• **REQUIREMENT**
As the answer, give every line of the records that includes the word "barrier".

• **MATERIAL FOR THE TASK**
First-principles data

## In₂Al₃P₅ (space group #36), silicon replacing phosphorus
r2SCAN, against HSE06's band edges results
defect's donor level, below the conduction-band bottom: 2.29 eV
dopant acceptor level above the valence-band top: 0.59 eV
defect's deepest level, from the nearer band edge: 0.59 eV

## Mg₃CdO₄ (space group #47), copper replacing magnesium
r2SCAN, against HSE06's band edges results
defect's donor level, below the conduction-band bottom: 2.33 eV
defect's acceptor level, above the valence-band top: 3.07 eV
depth of Cu's deepest level: 1.11 eV

## Ba₃SiTe₅ (space group #130), hydrogen interstitial
r2SCAN, against HSE06's band edges results
defect's donor level, below the conduction-band bottom: 0.67 eV
defect's acceptor level, above the valence-band top: 0.78 eV
defect's deepest level, from the nearer band edge: 0.67 eV
formation energy of interstitial H⁺ at the valence-band top: 0.47 eV

## Ba₄ZrS₆ (space group #167), potassium replacing barium
r2SCAN, against HSE06's band edges results
defect's donor level, below the conduction-band bottom: 2.30 eV
defect's acceptor level, above the valence-band top: 0.51 eV
defect's deepest level, from the nearer band edge: 0.51 eV
peak energy of the acceptor's emission: 1.74 eV
defect's classical barrier to capture: 1.24 eV

## Zn₃BeTe₄ (space group #156), hydrogen interstitial
r2SCAN+rVV10, against HSE06's band edges results
defect's donor level, below the conduction-band bottom: 2.17 eV
defect's acceptor level, above the valence-band top: 0.40 eV
defect's deepest level, from the nearer band edge: 0.40 eV
formation energy of interstitial H⁺ at the valence-band top: 1.39 eV

## Li₈Mg₃Zn₃S₁₀ (space group #25), phosphorus replacing sulfur
r2SCAN, against HSE06's band edges results
defect's donor level, below the conduction-band bottom: 3.28 eV
defect's acceptor level, above the valence-band top: 1.54 eV
defect's deepest level, from the nearer band edge: 1.54 eV
defect's classical barrier to capture: 1.58 eV

## GaAl3N4 (space group Pmn21), interstitial Cl
r2SCAN, against HSE06's band edges results
defect's donor level, below the conduction-band bottom: 1.88 eV
defect's acceptor level, above the valence-band top: 3.45 eV
defect's deepest level, from the nearer band edge: 1.88 eV

## Cs₂Cd₃Te₄ (space group #72), antimony replacing tellurium
r2SCAN+rVV10, against HSE06's band edges results
defect's donor level, below the conduction-band bottom: 1.77 eV
defect's acceptor level, above the valence-band top: 0.85 eV
defect's deepest level, from the nearer band edge: 0.85 eV
peak energy of the acceptor's emission: 1.23 eV
defect's classical barrier to capture: 0.90 eV

## HfSiO4 (space group I41/amd), interstitial Cu
r2SCAN, against HSE06's band edges results
defect's donor level, below the conduction-band bottom: 1.63 eV
defect's acceptor level, above the valence-band top: 5.62 eV
defect's deepest level, from the nearer band edge: 2.07 eV

## MgZn₂Te₂Se (space group #156), hydrogen interstitial
r2SCAN+rVV10, against HSE06's band edges results
defect's donor level, below the conduction-band bottom: 1.60 eV
defect's acceptor level, above the valence-band top: 0.71 eV
defect's deepest level, from the nearer band edge: 0.71 eV
formation energy of interstitial H⁺ at the valence-band top: 1.30 eV

## LaAsN₂ (space group #14), germanium replacing arsenic
r2SCAN, against HSE06's band edges results
defect's donor level, below the conduction-band bottom: 1.07 eV
defect's acceptor level, above the valence-band top: 0.71 eV
defect's deepest level, from the nearer band edge: 0.71 eV

## TaAg₃Po₄ (space group #215), hydrogen interstitial
r2SCAN+rVV10, against HSE06's band edges results
defect's donor level, below the conduction-band bottom: 1.43 eV
defect's acceptor level, above the valence-band top: 0.39 eV
defect's deepest level, from the nearer band edge: 0.39 eV
formation energy of interstitial H⁺ at the valence-band top: 1.52 eV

• **RESULT BELOW**
defect's classical barrier to capture: 1.24 eV
defect's classical barrier to capture: 1.58 eV
defect's classical barrier to capture: 0.90 eV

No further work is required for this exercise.